_ASSIGNED TASK_
If "formula" shows up in a line of the material, return that line.
--- DATA PROVIDED Enclosed Below ---
formula & symmetry & system & method & theoretical first bright exciton energy (based on the G0W0 gap) [eV] \\
\hline
CsTa(PO₄)₂ & P3̄, no. 147 & gap: G0W0 & the Bethe-Salpeter equation (on r2SCAN's bands, from G0W0's gap) & 5.48 \\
DFT results

[ωB97M-V/SMD//B3LYP-D4] the aqueous oxidation of the Si-Si bond of SiH2-SiH2 in the ring SiH2(SiH2)3 (a cluster model of amorphous silicon) by HO2⁻, 3 further explicit waters, etchant at 1 mol/L, an alternative to the lowest path found, multistep oxidation (remark: this method missed its lab check): Gibbs free energy barrier at 25 °C (largest rise from the reactants or any preceding minimum) = 43.6 kJ mol⁻¹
Computed values

triclinic PbFe4As10O22 (space group P-1), under biaxial strain of +1% in the (001) plane; HISS (remark: not the ground state); net magnetization: 0.54 Bohr magnetons per atom
CsSrCO3F (space group P-6m2), -1% biaxial strain in the (11-20) plane; DD-PBE0; calculated Eg^dir: 8.184 eV
rhombohedral Pb3ZnS3Se (space group R3m); PBEsol; ΔEf: -0.48 eV atom⁻¹
rhombohedral Y3Co7Pt2 (space group R-3m); LDA (remark: doubtful: it includes the strain energy of another functional's geometry); ΔEf: -0.34 eV atom⁻¹
wurtzite MnTe, under biaxial strain of +2% in the (10-10) plane; HSE06 (remark: not the ground state); net magnetization: 2.50 Bohr magnetons per atom
rhombohedral Sr2CuO2I (space group R-3m); MGGAC; conduction-band effective mass: 0.97 mₑ
tetragonal Mn2Pt3 (space group I4/mmm); PBEsol (remark: not the ground state); net magnetization: 1.65 Bohr magnetons per atom
monoclinic CsRbAgBi (space group P2_1/m); SCAN; volume: 41.5 A^3/atom
tetragonal PtPd3Ni4 (space group I4/mmm); EAM (force field); volume: 12.9 A^3/atom
Ti4PtGa (space group I422), +2.4% biaxial strain in the (110) plane; r2SCAN; volume: 16.9 A^3/atom
monoclinic NiAgIn2 (space group P2_1/m); HSE06; calculated Eg: 0.00 eV
CdNb2O6 (space group C2/m), -3.6% biaxial strain in the (001) plane; HSE06; calculated Eg: 4.92 eV
triclinic C14H14N4O6 (space group P-1), uniaxially strained by -1.2% along [010]; HSE06+D3; calculated Eg: 3.60 eV
Rh4Co6NiRu (space group P-1); PBEsol; net magnetization: 0.94 Bohr magnetons per atom
hexagonal YZnIn (space group P6_3/mmc); PET-MAD-S 1.6 (machine-learned potential); ΔEf: -0.59 eV atom⁻¹
SrAg3Al2 (space group P6/mmm); SevenNet-0 (machine-learned potential); volume: 21.4 A^3/atom
Hg4SSeTe2 (space group I-4), +0.8% biaxial strain in the (100) plane; r2SCAN; E_strained − E_unstrained: 0.446 meV atom⁻¹; average in-plane stress (tensile positive): 0.289 GPa
cubic PbIn2O4 (space group Fd-3m), using the CaIn2O4 cell parameters; PBEsol; isotropic Poisson ratio (VRH): 0.443; longitudinal wave velocity of the polycrystalline aggregate: 4.838 km/s; shear sound speed (polycrystalline): 1.544 km/s; θD^el: 216.4 K
SrPbW2O8 (space group I-4); GAM; ΔEf: -2.03 eV atom⁻¹
rhombohedral GaS (space group R-3m), under an applied pressure of 2 GPa; mBEEF; orientationally averaged effective hole mass (harmonic average): 0.443 mₑ
CrCo2PdN (space group P4/mmm); r2SCAN; volume: 11.3 A^3/atom
monoclinic C4Cl6 (space group C2/m); rVV10; calculated Eg^dir: 3.898 eV
orthorhombic Hg3BeS2Se2 (space group Cmm2); PET-MAD-S 1.6 (machine-learned potential) (remark: without LO-TO splitting); highest optical phonon frequency at Γ: 523 cm-1
tetragonal Na2InAlS4 (space group I-4); LDA+SOC; calculated Eg^dir: 2.461 eV
In2ScN3 (space group P3m1); PET-OMat-S (machine-learned potential); K0: 126 GPa
tetragonal Pb2IrO4 (space group I4/mmm); HSE06; N(E) within ~0.2 eV of EF: 0.237 states/eV per atom
monoclinic Ti2Zr2Se7Te (space group Pm); r²SCAN+D3(BJ); N(E) within ~0.4 eV of EF: 0.236 states/eV per atom
C2H10N2O5 (space group P21212); RS-DDH; calculated Eg^dir: 7.526 eV
orthorhombic Ti2P (space group Pnma); PBEsol; N(E) within ~0.4 eV of EF: 0.795 states/eV per atom
hexagonal K6AsBi (space group P-6m2); SevenNet-l3i5 (machine-learned potential); K0: 11 GPa
Ti3PtB4 (space group Pmmm); r2SCAN; volume: 10.3 A^3/atom
FePdNi (space group Cmcm); PBEsol+DMFT; calculated Eg: 0.00 eV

Computed values

formula, space group, system, functional, result
Li2WO4, I-4, spin-unpolarized, DFT-PBE, density 4.41 g/cm³; cohesive energy 5.69 eV/atom
UNb2B4, Immm, spin-unpolarized, DFT-r2SCAN, density 9.48 g/cm³; cohesive energy 6.76 eV/atom; states at Fermi level 0.455 per eV per atom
According to MACE-MPA-0 (machine-learned potential), rock-salt ZnS in Fm-3m has an energy relative to the P63mc (form 1) structure of 311.1 meV/atom.
At the BLYP level, GePd₅PtSi₂ in No. 38 (fixed Pd₅NiGeSi₂ cell) shows a density of states within about 0.2 eV of the Fermi level of 0.217 states/eV per atom.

orthorhombic ordered Hf$_{0.25}$Ti$_{0.75}$N in Cmmm
functional: PBEsol
formation energy: -1.89 eV/atom

hexagonal NbTa$_{2}$CN$_{2}$ in P-6m2
functional: PBE
formation energy: -0.89 eV/atom

Na4IBr3 in Pm-3m
functional: PBEsol
formation energy: -1.60 eV/atom

PtCuAl in P3m1
functional: PET-OMat-S (machine-learned potential)
formation energy: -0.36 eV/atom

HfVWC2 in R3m
functional: r2SCAN
formation energy: -0.52 eV/atom

delafossite LaCuO$_{2}$ in R-3m
functional: LDA
formation energy: -2.56 eV/atom

L12 ZrIr3 in Pm-3m
functional: LDA
formation energy: -0.75 eV/atom

tetragonal ScAl$_{2}$N$_{3}$ in I-4m2
functional: PBEsol
formation energy: -1.49 eV/atom

tetragonal PtS in P4$_{2}$/mmc
functional: PET-OMAD-S (machine-learned potential)
formation energy: -0.47 eV/atom
experimental value: formation enthalpy -20.18 kcal/mol (298 K)

hexagonal MoGe in P-6m2
functional: r2SCAN
formation energy: -0.06 eV/atom

antiperovskite La$_{3}$InN in Pm-3m
functional: PBEsol
formation energy: -0.93 eV/atom

tetragonal TiVSi$_{2}$ in P4/mmm
functional: PBEsol
formation energy: -0.24 eV/atom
--- End of Enclosed DATA PROVIDED ---
_RESPONSE AREA_
formula & symmetry & system & method & theoretical first bright exciton energy (based on the G0W0 gap) [eV] \\
formula, space group, system, functional, result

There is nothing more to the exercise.